Copy out all of the data exactly as it appears.

Collected data
——

r²SCAN gives NaCa3Y4Ir16 (P-43m) a density ρ of 13.99 g/cc, an E_hull (compound itself excluded from the hull) of -1 meV per atom, an E_coh of 6.38 eV atom⁻¹ and an electronic density of states at the Fermi level N(EF) of 0.87 per eV per atom.
r2SCAN+U gives LiNbO3-type MnTiO3 a density ρ of 4.65 g/cc and an E_hull (compound itself excluded from the hull) of 37 meV per atom. As measured, it has a density of 4.68 g/cm³ (LiNbO3 structure (MnTiO3-II)).
GGA-PBEsol predicts that ThOs4As10P2 (C2/m) has a density ρ of 9.95 g/cc and an E_hull (compound itself excluded from the hull) of 16 meV per atom.
r2SCAN+U predicts that CuPd4O5 (Cccm) has a density ρ of 7.79 g/cc, an E_hull (compound itself excluded from the hull) of 2 meV per atom and an electronic density of states at the Fermi level N(EF) of 0.07 per eV per atom.
r²SCAN predicts that CdAlSiAs3 (P3_1) has a density ρ of 4.59 g/cc, an E_hull (compound itself excluded from the hull) of 30 meV per atom and an E_coh of 3.30 eV atom⁻¹.
r²SCAN gives ZnAlAsSe (P3m1) a density ρ of 4.48 g/cc, an E_hull (compound itself excluded from the hull) of 7 meV per atom and an E_coh of 3.35 eV atom⁻¹.
r²SCAN gives LiGeS (P-3m1) a density ρ of 3.06 g/cc, an E_hull (compound itself excluded from the hull) of 57 meV per atom and an E_coh of 3.66 eV atom⁻¹.
r2SCAN+rVV10 predicts that W4B4Se11S (P-3m1) has a density ρ of 7.46 g/cc, an E_hull (compound itself excluded from the hull) of 9 meV per atom and an E_coh of 5.06 eV atom⁻¹.
r²SCAN predicts that Tm3Os (Pnma) has a density ρ of 11.56 g/cc and an electronic density of states at the Fermi level N(EF) of 0.61 per eV per atom.
r²SCAN predicts that ZrO(O2) (P2_1/m) has a density ρ of 4.88 g/cc, an E_hull (compound itself excluded from the hull) of 209 meV per atom and an E_coh of 6.16 eV atom⁻¹.
r²SCAN gives Ba2HgTaO6 (Fm-3m) a density ρ of 8.33 g/cc, an E_hull (compound itself excluded from the hull) of 92 meV per atom, an E_coh of 5.41 eV atom⁻¹ and an electronic density of states at the Fermi level N(EF) of 0.30 per eV per atom.
r²SCAN gives Mg2TiVWN5 (P6_3mc) a density ρ of 7.01 g/cc, an E_hull (compound itself excluded from the hull) of 25 meV per atom, an E_coh of 5.77 eV atom⁻¹ and an electronic density of states at the Fermi level N(EF) of 0.17 per eV per atom.
r²SCAN gives VB4 (Pnnm) a density ρ of 4.00 g/cc, an E_hull (compound itself excluded from the hull) of 144 meV per atom, an E_coh of 6.21 eV atom⁻¹ and an electronic density of states at the Fermi level N(EF) of 0.31 per eV per atom.
r²SCAN predicts that Pt2Cu5Ge (Pbam) has a density ρ of 12.57 g/cc, an E_hull (compound itself excluded from the hull) of 15 meV per atom, an E_coh of 4.52 eV atom⁻¹ and an electronic density of states at the Fermi level N(EF) of 0.36 per eV per atom.
r2SCAN+rVV10 predicts that TmCuTe2 (P3m1) has a density ρ of 7.48 g/cc and an E_hull (compound itself excluded from the hull) of 32 meV per atom.
r²SCAN predicts that YNiAl2 (Cmcm) has a density ρ of 4.72 g/cc, an E_hull (compound itself excluded from the hull) of -41 meV per atom, an E_coh of 4.67 eV atom⁻¹ and an electronic density of states at the Fermi level N(EF) of 0.38 per eV per atom.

——

Exercise result
r²SCAN gives NaCa3Y4Ir16 (P-43m) a density ρ of 13.99 g/cc, an E_hull (compound itself excluded from the hull) of -1 meV per atom, an E_coh of 6.38 eV atom⁻¹ and an electronic density of states at the Fermi level N(EF) of 0.87 per eV per atom.
r2SCAN+U gives LiNbO3-type MnTiO3 a density ρ of 4.65 g/cc and an E_hull (compound itself excluded from the hull) of 37 meV per atom. As measured, it has a density of 4.68 g/cm³ (LiNbO3 structure (MnTiO3-II)).
GGA-PBEsol predicts that ThOs4As10P2 (C2/m) has a density ρ of 9.95 g/cc and an E_hull (compound itself excluded from the hull) of 16 meV per atom.
r2SCAN+U predicts that CuPd4O5 (Cccm) has a density ρ of 7.79 g/cc, an E_hull (compound itself excluded from the hull) of 2 meV per atom and an electronic density of states at the Fermi level N(EF) of 0.07 per eV per atom.
r²SCAN predicts that CdAlSiAs3 (P3_1) has a density ρ of 4.59 g/cc, an E_hull (compound itself excluded from the hull) of 30 meV per atom and an E_coh of 3.30 eV atom⁻¹.
r²SCAN gives ZnAlAsSe (P3m1) a density ρ of 4.48 g/cc, an E_hull (compound itself excluded from the hull) of 7 meV per atom and an E_coh of 3.35 eV atom⁻¹.
r²SCAN gives LiGeS (P-3m1) a density ρ of 3.06 g/cc, an E_hull (compound itself excluded from the hull) of 57 meV per atom and an E_coh of 3.66 eV atom⁻¹.
r2SCAN+rVV10 predicts that W4B4Se11S (P-3m1) has a density ρ of 7.46 g/cc, an E_hull (compound itself excluded from the hull) of 9 meV per atom and an E_coh of 5.06 eV atom⁻¹.
r²SCAN predicts that Tm3Os (Pnma) has a density ρ of 11.56 g/cc and an electronic density of states at the Fermi level N(EF) of 0.61 per eV per atom.
r²SCAN predicts that ZrO(O2) (P2_1/m) has a density ρ of 4.88 g/cc, an E_hull (compound itself excluded from the hull) of 209 meV per atom and an E_coh of 6.16 eV atom⁻¹.
r²SCAN gives Ba2HgTaO6 (Fm-3m) a density ρ of 8.33 g/cc, an E_hull (compound itself excluded from the hull) of 92 meV per atom, an E_coh of 5.41 eV atom⁻¹ and an electronic density of states at the Fermi level N(EF) of 0.30 per eV per atom.
r²SCAN gives Mg2TiVWN5 (P6_3mc) a density ρ of 7.01 g/cc, an E_hull (compound itself excluded from the hull) of 25 meV per atom, an E_coh of 5.77 eV atom⁻¹ and an electronic density of states at the Fermi level N(EF) of 0.17 per eV per atom.
r²SCAN gives VB4 (Pnnm) a density ρ of 4.00 g/cc, an E_hull (compound itself excluded from the hull) of 144 meV per atom, an E_coh of 6.21 eV atom⁻¹ and an electronic density of states at the Fermi level N(EF) of 0.31 per eV per atom.
r²SCAN predicts that Pt2Cu5Ge (Pbam) has a density ρ of 12.57 g/cc, an E_hull (compound itself excluded from the hull) of 15 meV per atom, an E_coh of 4.52 eV atom⁻¹ and an electronic density of states at the Fermi level N(EF) of 0.36 per eV per atom.
r2SCAN+rVV10 predicts that TmCuTe2 (P3m1) has a density ρ of 7.48 g/cc and an E_hull (compound itself excluded from the hull) of 32 meV per atom.
r²SCAN predicts that YNiAl2 (Cmcm) has a density ρ of 4.72 g/cc, an E_hull (compound itself excluded from the hull) of -41 meV per atom, an E_coh of 4.67 eV atom⁻¹ and an electronic density of states at the Fermi level N(EF) of 0.38 per eV per atom.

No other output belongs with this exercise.